Present each line of the entries below that holds the word "energy".

DATASET CONTENT START

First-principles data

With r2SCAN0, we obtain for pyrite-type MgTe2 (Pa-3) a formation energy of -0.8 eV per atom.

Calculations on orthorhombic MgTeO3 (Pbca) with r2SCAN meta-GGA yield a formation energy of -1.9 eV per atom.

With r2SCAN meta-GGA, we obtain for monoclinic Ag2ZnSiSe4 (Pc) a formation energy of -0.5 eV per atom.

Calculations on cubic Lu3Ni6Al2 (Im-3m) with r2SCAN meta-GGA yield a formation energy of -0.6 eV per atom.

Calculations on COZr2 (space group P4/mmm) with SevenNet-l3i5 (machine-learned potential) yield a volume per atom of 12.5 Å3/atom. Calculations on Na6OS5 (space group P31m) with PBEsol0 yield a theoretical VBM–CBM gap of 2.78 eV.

DATASET CONTENT END
DATASET CONTENT START

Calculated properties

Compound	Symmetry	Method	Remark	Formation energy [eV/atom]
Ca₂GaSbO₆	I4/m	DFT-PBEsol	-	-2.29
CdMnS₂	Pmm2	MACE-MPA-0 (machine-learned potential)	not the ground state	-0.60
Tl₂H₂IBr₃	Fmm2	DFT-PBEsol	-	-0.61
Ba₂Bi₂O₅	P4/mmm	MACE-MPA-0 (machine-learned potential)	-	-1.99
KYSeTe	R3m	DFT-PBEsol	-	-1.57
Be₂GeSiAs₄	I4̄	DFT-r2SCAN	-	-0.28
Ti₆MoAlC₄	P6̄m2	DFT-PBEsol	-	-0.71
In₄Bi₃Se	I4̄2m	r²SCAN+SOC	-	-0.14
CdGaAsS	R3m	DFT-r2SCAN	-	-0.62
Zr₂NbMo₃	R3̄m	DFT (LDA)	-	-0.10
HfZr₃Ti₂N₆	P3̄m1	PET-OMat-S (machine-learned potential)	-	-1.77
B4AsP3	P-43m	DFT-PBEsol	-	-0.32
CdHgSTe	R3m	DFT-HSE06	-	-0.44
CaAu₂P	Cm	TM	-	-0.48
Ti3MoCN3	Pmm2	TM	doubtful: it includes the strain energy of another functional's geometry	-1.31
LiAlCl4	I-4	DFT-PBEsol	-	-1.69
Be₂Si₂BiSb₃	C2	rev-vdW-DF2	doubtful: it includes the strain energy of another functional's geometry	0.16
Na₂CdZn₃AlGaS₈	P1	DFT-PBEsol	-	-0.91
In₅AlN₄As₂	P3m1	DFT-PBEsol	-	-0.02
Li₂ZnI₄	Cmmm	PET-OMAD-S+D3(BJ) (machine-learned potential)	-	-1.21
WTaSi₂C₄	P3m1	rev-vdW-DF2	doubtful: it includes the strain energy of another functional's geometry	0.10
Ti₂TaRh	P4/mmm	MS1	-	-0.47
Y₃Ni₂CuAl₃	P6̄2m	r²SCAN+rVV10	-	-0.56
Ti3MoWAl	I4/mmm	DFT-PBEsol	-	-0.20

DATASET CONTENT END
DATASET CONTENT START

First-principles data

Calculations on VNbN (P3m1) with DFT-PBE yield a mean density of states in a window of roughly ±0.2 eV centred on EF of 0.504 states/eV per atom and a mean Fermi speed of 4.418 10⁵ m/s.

DATASET CONTENT END

◆ FINISHED TASK
With r2SCAN0, we obtain for pyrite-type MgTe2 (Pa-3) a formation energy of -0.8 eV per atom.
Calculations on orthorhombic MgTeO3 (Pbca) with r2SCAN meta-GGA yield a formation energy of -1.9 eV per atom.
With r2SCAN meta-GGA, we obtain for monoclinic Ag2ZnSiSe4 (Pc) a formation energy of -0.5 eV per atom.
Calculations on cubic Lu3Ni6Al2 (Im-3m) with r2SCAN meta-GGA yield a formation energy of -0.6 eV per atom.
Compound	Symmetry	Method	Remark	Formation energy [eV/atom]
Ti3MoCN3	Pmm2	TM	doubtful: it includes the strain energy of another functional's geometry	-1.31
Be₂Si₂BiSb₃	C2	rev-vdW-DF2	doubtful: it includes the strain energy of another functional's geometry	0.16
WTaSi₂C₄	P3m1	rev-vdW-DF2	doubtful: it includes the strain energy of another functional's geometry	0.10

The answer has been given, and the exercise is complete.